* [Try it]
Return verbatim the portion of the material below that starts at the line containing "0.0001 | 0.0002 |" and ends at its last line.
*** Opening Given information ***
# Simulated properties of Cs16ScGaFeCoH28, polymorph F2 (part 3 of 6)

The nominal charges in Cs16ScGaFeCoH28 are Cs +1, Sc +3, Ga +3, Fe +3, Co +3 and H -1. A structure search gave the polymorphs and their orderings their names. “The learned potential” is the interatomic potential of that search. PET-MAD and PET-OMat are open learned potentials, and are named wherever they're used. Our DFT code, like VASP, is a plane-wave DFT code. These logs supplement a report on the compound, whose other calculations supply the inputs that aren't derived here.

F2-1, one ordering of polymorph F2, as relaxed in r²SCAN+rVV10 with no U, in fractional coordinates:
P1; a 9.902, b 11.521, c 11.872, α 62.3, β 77.8, γ 70.4
Cs 0.235 0.504 0.337
Cs 0.334 0.318 0.098
Cs 0.183 0.718 0.901
Cs 0.305 0.086 0.657
Cs 0.629 0.637 0.860
Cs 0.827 0.430 0.654
Cs 0.912 0.846 0.329
Cs 0.722 0.235 0.152
Cs 0.186 0.026 0.321
Cs 0.357 0.855 0.091
Cs 0.210 0.566 0.660
Cs 0.591 0.150 0.886
Cs 0.853 0.927 0.659
Cs 0.524 0.744 0.471
Cs 0.903 0.347 0.331
Cs 0.793 0.751 0.084
Sc 0.079 0.237 0.931
Ga 0.564 0.332 0.515
Fe 0.981 0.027 0.983
Co 0.978 0.448 0.988
H 0.051 0.867 0.060
H 0.040 0.490 0.067
H 0.533 0.981 0.199
H 0.580 0.482 0.440
H 0.232 0.855 0.619
H 0.131 0.051 0.902
H 0.409 0.562 0.091
H 0.560 0.276 0.416
H 0.575 0.914 0.850
H 0.901 0.187 0.910
H 0.906 0.413 0.907
H 0.831 0.010 0.055
H 0.876 0.079 0.384
H 0.771 0.732 0.595
H 0.017 0.295 0.089
H 0.029 0.066 0.080
H 0.422 0.329 0.606
H 0.246 0.738 0.375
H 0.121 0.313 0.743
H 0.125 0.416 0.916
H 0.277 0.158 0.983
H 0.497 0.470 0.796
H 0.701 0.239 0.598
H 0.944 0.599 0.891
H 0.935 0.983 0.890
H 0.833 0.482 0.060
H 0.884 0.587 0.365
H 0.216 0.237 0.383
Cs has 5 to 9 H at 2.82–3.58 Å (uncounted ones from 3.44); Sc has 8 H at 1.96–2.20 Å; Ga has 4 H at 1.58–1.59 Å; Fe has 6 H at 1.57–1.62 Å; Co has 6 H at 1.53–1.57 Å.
By those neighbours, the Cs polyhedra share corners, edges and faces with one another and form a three-dimensional network; no two Sc share an anion; no two Ga share an anion; no two Fe share an anion; no two Co share an anion. All the bonds between cations and anions together form a three-dimensional network.

F2-2, an ordering of polymorph F2, as relaxed in r²SCAN+rVV10 with no U, in fractional coordinates:
P1; a 9.871, b 11.500, c 11.843, α 62.3, β 77.7, γ 70.7
Cs 0.237 0.503 0.339
Cs 0.333 0.325 0.092
Cs 0.176 0.728 0.900
Cs 0.305 0.086 0.657
Cs 0.625 0.636 0.861
Cs 0.825 0.431 0.655
Cs 0.923 0.841 0.332
Cs 0.721 0.225 0.158
Cs 0.190 0.027 0.320
Cs 0.353 0.858 0.089
Cs 0.219 0.564 0.661
Cs 0.595 0.148 0.888
Cs 0.851 0.926 0.661
Cs 0.528 0.748 0.466
Cs 0.906 0.345 0.334
Cs 0.791 0.753 0.086
Sc 0.076 0.235 0.928
Ga 0.566 0.330 0.517
Fe 0.971 0.451 0.987
Co 0.979 0.029 0.982
H 0.046 0.875 0.060
H 0.034 0.498 0.066
H 0.532 0.986 0.195
H 0.583 0.482 0.446
H 0.238 0.854 0.618
H 0.124 0.050 0.901
H 0.400 0.571 0.088
H 0.562 0.280 0.414
H 0.573 0.914 0.850
H 0.899 0.182 0.908
H 0.904 0.405 0.905
H 0.839 0.006 0.061
H 0.880 0.076 0.386
H 0.768 0.733 0.596
H 0.014 0.290 0.088
H 0.024 0.060 0.083
H 0.423 0.325 0.608
H 0.252 0.737 0.374
H 0.121 0.313 0.741
H 0.122 0.413 0.913
H 0.274 0.160 0.981
H 0.500 0.465 0.800
H 0.702 0.236 0.599
H 0.947 0.607 0.887
H 0.934 0.992 0.888
H 0.825 0.481 0.069
H 0.884 0.587 0.365
H 0.222 0.237 0.380
Cs has 5 to 9 H at 2.81–3.56 Å (uncounted ones from 3.45); Sc has 8 H at 1.96–2.18 Å; Ga has 4 H at 1.58–1.59 Å; Fe has 6 H at 1.58–1.63 Å; Co has 6 H at 1.52–1.57 Å.
By those neighbours, the Cs polyhedra share corners, edges and faces with one another and form a three-dimensional network; no two Sc share an anion; no two Ga share an anion; no two Fe share an anion; no two Co share an anion. All the bonds between cations and anions together form a three-dimensional network.

A calculation below may use another cell or other axes, or relax the structure again.

## Thermal expansion and heat capacity of polymorph F2

The phonons here are calculated in the learned interatomic potential that was used for the structure search.

A harmonic crystal doesn't expand. A real one does because its frequencies change with strain, so that straining it can lower the phonons' free energy at the cost of some elastic energy. Two routes are taken. The first expands to first order about the static structure, which gives every direction. The second finds the least of the free energy over several volumes, which also gives the bulk modulus against temperature, but it keeps the static shape of the cell at each volume. Neither includes the change of frequency that the phonons' own amplitudes bring.

Polymorph F2 is an ensemble of orderings, and the values are those of ordering F2-2 (P1, 48 atoms) alone. It stands for 36% of the weight at 300 K, which is its own and that of any other orderings that weren't calculated and are assigned to it. It is periodic, so disorder among the sites isn't included.

### Ordering F2-2

The ordering (P1, 48 atoms) was taken from DFT and relaxed again in the learned potential, since phonons need a structure at rest in the forces that are used. Its volume went from 23.346 to 23.289 Å³ per atom, a change of −0.2%, and the furthest that an atom moved within the cell was 0.093 Å. The conventional cell is then a = 9.867, b = 11.488 and c = 11.811 Å, with α = 62.2°, β = 77.8° and γ = 71.1°.

The force constants come from moving each of the 48 atoms of the primitive cell by ±0.02 Å along three axes, in a supercell of 1920 atoms whose shortest repeat is 36.1 Å. On a mesh of 8×8×6 wave vectors, which avoids Γ, the frequencies reach 55.62 THz and average 15.51 THz. The lowest is 0.07 THz, so none is imaginary.

The mesh's modes are spread as follows, per atom of the crystal. Each mode is divided among the elements by their shares of its kinetic energy.

| Frequency (THz) | All | H | Sc | Fe | Co | Ga | Cs |
| --- | --- | --- | --- | --- | --- | --- | --- |
| 0.00 to 1.85 | 0.7577 | 0.0050 | 0.0040 | 0.0051 | 0.0053 | 0.0171 | 0.7212 |
| 1.85 to 3.71 | 0.3881 | 0.0091 | 0.0125 | 0.0218 | 0.0317 | 0.0411 | 0.2719 |
| 3.71 to 5.56 | 0.0833 | 0.0247 | 0.0174 | 0.0233 | 0.0131 | 0.0009 | 0.0040 |
| 5.56 to 7.42 | 0.0208 | 0.0015 | 0.0099 | 0.0054 | 0.0039 | 0.0000 | 0.0001 |
| 7.42 to 9.27 | 0.0837 | 0.0630 | 0.0141 | 0.0022 | 0.0035 | 0.0003 | 0.0005 |
| 9.27 to 11.13 | 0.1019 | 0.1004 | 0.0006 | 0.0002 | 0.0002 | 0.0000 | 0.0005 |
| 11.13 to 12.98 | 0.0853 | 0.0841 | 0.0005 | 0.0003 | 0.0002 | 0.0000 | 0.0003 |
| 12.98 to 14.83 | 0.0902 | 0.0893 | 0.0004 | 0.0001 | 0.0001 | 0.0000 | 0.0003 |
| 14.83 to 16.69 | 0.1616 | 0.1597 | 0.0009 | 0.0002 | 0.0005 | 0.0000 | 0.0003 |
| 16.69 to 18.54 | 0.1164 | 0.1155 | 0.0003 | 0.0003 | 0.0001 | 0.0001 | 0.0002 |
| 18.54 to 20.40 | 0.1634 | 0.1625 | 0.0002 | 0.0002 | 0.0001 | 0.0001 | 0.0003 |
| 20.40 to 22.25 | 0.1472 | 0.1455 | 0.0003 | 0.0004 | 0.0002 | 0.0007 | 0.0002 |
| 22.25 to 24.10 | 0.1545 | 0.1517 | 0.0001 | 0.0004 | 0.0010 | 0.0012 | 0.0001 |
| 24.10 to 25.96 | 0.1250 | 0.1244 | 0.0000 | 0.0002 | 0.0002 | 0.0001 | 0.0000 |
| 25.96 to 27.81 | 0.0741 | 0.0736 | 0.0001 | 0.0001 | 0.0003 | 0.0000 | 0.0000 |
| 27.81 to 29.67 | 0.0301 | 0.0299 | 0.0001 | 0.0000 | 0.0000 | 0.0000 | 0.0000 |
| 29.67 to 31.52 | 0.0208 | 0.0204 | 0.0003 | 0.0000 | 0.0001 | 0.0000 | 0.0000 |
| 31.52 to 33.38 | 0.0208 | 0.0205 | 0.0003 | 0.0001 | 0.0000 | 0.0000 | 0.0000 |
| 33.38 to 35.23 | 0.0208 | 0.0204 | 0.0004 | 0.0000 | 0.0000 | 0.0000 | 0.0000 |
| 37.08 to 38.94 | 0.0208 | 0.0206 | 0.0002 | 0.0000 | 0.0000 | 0.0000 | 0.0000 |
| 42.65 to 44.50 | 0.0203 | 0.0196 | 0.0000 | 0.0005 | 0.0002 | 0.0000 | 0.0000 |
| 44.50 to 46.36 | 0.0422 | 0.0408 | 0.0000 | 0.0008 | 0.0006 | 0.0000 | 0.0000 |
| 46.36 to 48.21 | 0.0417 | 0.0403 | 0.0000 | 0.0008 | 0.0006 | 0.0000 | 0.0000 |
*** Closing Given information ***
* [Written solution]
| 16.69 to 18.54 | 0.1164 | 0.1155 | 0.0003 | 0.0003 | 0.0001 | 0.0001 | 0.0002 |
| 18.54 to 20.40 | 0.1634 | 0.1625 | 0.0002 | 0.0002 | 0.0001 | 0.0001 | 0.0003 |
| 20.40 to 22.25 | 0.1472 | 0.1455 | 0.0003 | 0.0004 | 0.0002 | 0.0007 | 0.0002 |
| 22.25 to 24.10 | 0.1545 | 0.1517 | 0.0001 | 0.0004 | 0.0010 | 0.0012 | 0.0001 |
| 24.10 to 25.96 | 0.1250 | 0.1244 | 0.0000 | 0.0002 | 0.0002 | 0.0001 | 0.0000 |
| 25.96 to 27.81 | 0.0741 | 0.0736 | 0.0001 | 0.0001 | 0.0003 | 0.0000 | 0.0000 |
| 27.81 to 29.67 | 0.0301 | 0.0299 | 0.0001 | 0.0000 | 0.0000 | 0.0000 | 0.0000 |
| 29.67 to 31.52 | 0.0208 | 0.0204 | 0.0003 | 0.0000 | 0.0001 | 0.0000 | 0.0000 |
| 31.52 to 33.38 | 0.0208 | 0.0205 | 0.0003 | 0.0001 | 0.0000 | 0.0000 | 0.0000 |
| 33.38 to 35.23 | 0.0208 | 0.0204 | 0.0004 | 0.0000 | 0.0000 | 0.0000 | 0.0000 |
| 37.08 to 38.94 | 0.0208 | 0.0206 | 0.0002 | 0.0000 | 0.0000 | 0.0000 | 0.0000 |
| 42.65 to 44.50 | 0.0203 | 0.0196 | 0.0000 | 0.0005 | 0.0002 | 0.0000 | 0.0000 |
| 44.50 to 46.36 | 0.0422 | 0.0408 | 0.0000 | 0.0008 | 0.0006 | 0.0000 | 0.0000 |
| 46.36 to 48.21 | 0.0417 | 0.0403 | 0.0000 | 0.0008 | 0.0006 | 0.0000 | 0.0000 |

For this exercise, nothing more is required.